Problem to work on:
So that nothing is lost, transcribe each line of the records exactly.

[Recorded data]
%%
Q: What does r²SCAN give for Ti3Co4Al (P4/mmm)?
A: The average DOS within approximately ±0.4 eV of the Fermi level is 0.399 states/eV per atom, the spin polarization near the Fermi level is 81.58 % and the maximum site-projected spin moment is 1.197 μ_B.

Task: estimate the GFN1-xTB (tight binding) result for Nb2WSeS5 (Cm).
Answer: average DOS within approximately ±0.4 eV of the Fermi level 0.679 states/eV per atom

Task: estimate the HSE result for the point defect Ag_Ni in Ni3In (P6_3/mmc) (8.33% Ag substitution) (remark: doubtful: the cells may be in different spin or electronic states, so their differences needn't come from the stated change).
Answer: average DOS within approximately ±0.4 eV of the Fermi level 0.293 states/eV per atom, spin polarization near the Fermi level -7.91 %, total spin moment per cell 8.909 μ_B and maximum site-projected spin moment 0.962 μ_B

Q: What does GGA-PBEsol give for the point defect V_N^× (site 5 of 6) in Ga2B5N6As (Cm) (42-site supercell)?
A: The average DOS within approximately ±0.4 eV of the Fermi level is 0.084 states/eV per atom.

Task: estimate the GGA-PBEsol result for the point defect Na_Hf in HfTa3C2 (P-3m1) (16.7% Na substitution).
Answer: average DOS within approximately ±0.4 eV of the Fermi level 0.518 states/eV per atom

Q: What does HSE give for the point defect Zr_i^× in Zr3Pd4Sb4 (P1) (33-site supercell)?
A: The average DOS within approximately ±0.4 eV of the Fermi level is 0.337 states/eV per atom.

Task: estimate the r²SCAN+SOC result for the point defect v_Zn^× in VPd9Zn2 (P4/mmm) (48-site supercell).
Answer: average DOS within approximately ±0.4 eV of the Fermi level 0.880 states/eV per atom

Task: estimate the GGA-PBEsol result for Zr3Ti2TaN6 (C2/m).
Answer: average DOS within approximately ±0.4 eV of the Fermi level 0.384 states/eV per atom

Task: estimate the BLYP result for P substituting for Ge in Cu2GeSe3 (Cm) (1 in 5).
Answer: average DOS within approximately ±0.4 eV of the Fermi level 0.253 states/eV per atom

Task: estimate the GGA-PBEsol result for BaZn3Ga (I4mm).
Answer: average DOS within approximately ±0.4 eV of the Fermi level 0.565 states/eV per atom

Q: What does mBEEF give for Nb3SnS6 (P6_322)?
A: The average DOS within approximately ±0.4 eV of the Fermi level is 0.335 states/eV per atom.

Task: estimate the HSE03 result for the point defect V_Si^× in Sc4Si3 (I-43d) (28-site supercell).
Answer: average DOS within approximately ±0.4 eV of the Fermi level 0.578 states/eV per atom

Task: estimate the HSE result for rutile iridium dioxide.
Answer: average DOS within approximately ±0.4 eV of the Fermi level 0.369 states/eV per atom

Q: What does AM05 give for the point defect Co_Ni in Ti2NiB2 (P4/mbm) (1 of 8 replaced)?
A: The average DOS within approximately ±0.4 eV of the Fermi level is 0.613 states/eV per atom.

Q: What does rev-vdW-DF2 give for r-TiAl2?
A: The average DOS within approximately ±0.4 eV of the Fermi level is 0.454 states/eV per atom.

Q: What does GGA-PBEsol give for the point defect Ag_Al^× in Ag5Al (P4/mmm) (24-site supercell)?
A: The average DOS within approximately ±0.4 eV of the Fermi level is 0.295 states/eV per atom.

Q: What does MS-PBEl give for the point defect Co_Sb (site 3 of 3) in hexagonal Sb2Te (P-3m1) (1 of 24 replaced)?
A: The average DOS within approximately ±0.4 eV of the Fermi level is 0.304 states/eV per atom.

Task: estimate the optPBE-vdW result for Ti4C2AsP (P-6m2).
Answer: average DOS within approximately ±0.4 eV of the Fermi level 0.545 states/eV per atom

Q: What does GAM give for Mg4CuIn (C2/c)?
A: The average DOS within approximately ±0.4 eV of the Fermi level is 0.391 states/eV per atom.

Q: What does r²SCAN+SOC give for the point defect Ga_Zn (9-fold site) in LaRh2Zn5 (Immm) (1 of 20 replaced)?
A: The average DOS within approximately ±0.4 eV of the Fermi level is 0.458 states/eV per atom.

Task: estimate the r²SCAN+SOC result for the point defect V_La^× (site 2 of 2) in La3Ag3Zn8 (C2/m) (28-site supercell).
Answer: average DOS within approximately ±0.4 eV of the Fermi level 0.536 states/eV per atom

Q: What does HSE give for the point defect Al_B in molybdenum triboride (R-3m) (1 of 24 replaced)?
A: The average DOS within approximately ±0.4 eV of the Fermi level is 0.097 states/eV per atom.

Task: estimate the LDA result for the point defect Ga_Al (site 2 of 3) in FeAl6 (Cmcm) (1 of 24 replaced).
Answer: average DOS within approximately ±0.4 eV of the Fermi level 0.344 states/eV per atom

Task: estimate the TASK result for the point defect V_N^× (site 2 of 2) in Ti5CN4 (I4/mmm) (50-site supercell).
Answer: average DOS within approximately ±0.4 eV of the Fermi level 0.363 states/eV per atom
%%
Task response:
Q: What does r²SCAN give for Ti3Co4Al (P4/mmm)?
A: The average DOS within approximately ±0.4 eV of the Fermi level is 0.399 states/eV per atom, the spin polarization near the Fermi level is 81.58 % and the maximum site-projected spin moment is 1.197 μ_B.

Task: estimate the GFN1-xTB (tight binding) result for Nb2WSeS5 (Cm).
Answer: average DOS within approximately ±0.4 eV of the Fermi level 0.679 states/eV per atom

Task: estimate the HSE result for the point defect Ag_Ni in Ni3In (P6_3/mmc) (8.33% Ag substitution) (remark: doubtful: the cells may be in different spin or electronic states, so their differences needn't come from the stated change).
Answer: average DOS within approximately ±0.4 eV of the Fermi level 0.293 states/eV per atom, spin polarization near the Fermi level -7.91 %, total spin moment per cell 8.909 μ_B and maximum site-projected spin moment 0.962 μ_B

Q: What does GGA-PBEsol give for the point defect V_N^× (site 5 of 6) in Ga2B5N6As (Cm) (42-site supercell)?
A: The average DOS within approximately ±0.4 eV of the Fermi level is 0.084 states/eV per atom.

Task: estimate the GGA-PBEsol result for the point defect Na_Hf in HfTa3C2 (P-3m1) (16.7% Na substitution).
Answer: average DOS within approximately ±0.4 eV of the Fermi level 0.518 states/eV per atom

Q: What does HSE give for the point defect Zr_i^× in Zr3Pd4Sb4 (P1) (33-site supercell)?
A: The average DOS within approximately ±0.4 eV of the Fermi level is 0.337 states/eV per atom.

Task: estimate the r²SCAN+SOC result for the point defect v_Zn^× in VPd9Zn2 (P4/mmm) (48-site supercell).
Answer: average DOS within approximately ±0.4 eV of the Fermi level 0.880 states/eV per atom

Task: estimate the GGA-PBEsol result for Zr3Ti2TaN6 (C2/m).
Answer: average DOS within approximately ±0.4 eV of the Fermi level 0.384 states/eV per atom

Task: estimate the BLYP result for P substituting for Ge in Cu2GeSe3 (Cm) (1 in 5).
Answer: average DOS within approximately ±0.4 eV of the Fermi level 0.253 states/eV per atom

Task: estimate the GGA-PBEsol result for BaZn3Ga (I4mm).
Answer: average DOS within approximately ±0.4 eV of the Fermi level 0.565 states/eV per atom

Q: What does mBEEF give for Nb3SnS6 (P6_322)?
A: The average DOS within approximately ±0.4 eV of the Fermi level is 0.335 states/eV per atom.

Task: estimate the HSE03 result for the point defect V_Si^× in Sc4Si3 (I-43d) (28-site supercell).
Answer: average DOS within approximately ±0.4 eV of the Fermi level 0.578 states/eV per atom

Task: estimate the HSE result for rutile iridium dioxide.
Answer: average DOS within approximately ±0.4 eV of the Fermi level 0.369 states/eV per atom

Q: What does AM05 give for the point defect Co_Ni in Ti2NiB2 (P4/mbm) (1 of 8 replaced)?
A: The average DOS within approximately ±0.4 eV of the Fermi level is 0.613 states/eV per atom.

Q: What does rev-vdW-DF2 give for r-TiAl2?
A: The average DOS within approximately ±0.4 eV of the Fermi level is 0.454 states/eV per atom.

Q: What does GGA-PBEsol give for the point defect Ag_Al^× in Ag5Al (P4/mmm) (24-site supercell)?
A: The average DOS within approximately ±0.4 eV of the Fermi level is 0.295 states/eV per atom.

Q: What does MS-PBEl give for the point defect Co_Sb (site 3 of 3) in hexagonal Sb2Te (P-3m1) (1 of 24 replaced)?
A: The average DOS within approximately ±0.4 eV of the Fermi level is 0.304 states/eV per atom.

Task: estimate the optPBE-vdW result for Ti4C2AsP (P-6m2).
Answer: average DOS within approximately ±0.4 eV of the Fermi level 0.545 states/eV per atom

Q: What does GAM give for Mg4CuIn (C2/c)?
A: The average DOS within approximately ±0.4 eV of the Fermi level is 0.391 states/eV per atom.

Q: What does r²SCAN+SOC give for the point defect Ga_Zn (9-fold site) in LaRh2Zn5 (Immm) (1 of 20 replaced)?
A: The average DOS within approximately ±0.4 eV of the Fermi level is 0.458 states/eV per atom.

Task: estimate the r²SCAN+SOC result for the point defect V_La^× (site 2 of 2) in La3Ag3Zn8 (C2/m) (28-site supercell).
Answer: average DOS within approximately ±0.4 eV of the Fermi level 0.536 states/eV per atom

Q: What does HSE give for the point defect Al_B in molybdenum triboride (R-3m) (1 of 24 replaced)?
A: The average DOS within approximately ±0.4 eV of the Fermi level is 0.097 states/eV per atom.

Task: estimate the LDA result for the point defect Ga_Al (site 2 of 3) in FeAl6 (Cmcm) (1 of 24 replaced).
Answer: average DOS within approximately ±0.4 eV of the Fermi level 0.344 states/eV per atom

Task: estimate the TASK result for the point defect V_N^× (site 2 of 2) in Ti5CN4 (I4/mmm) (50-site supercell).
Answer: average DOS within approximately ±0.4 eV of the Fermi level 0.363 states/eV per atom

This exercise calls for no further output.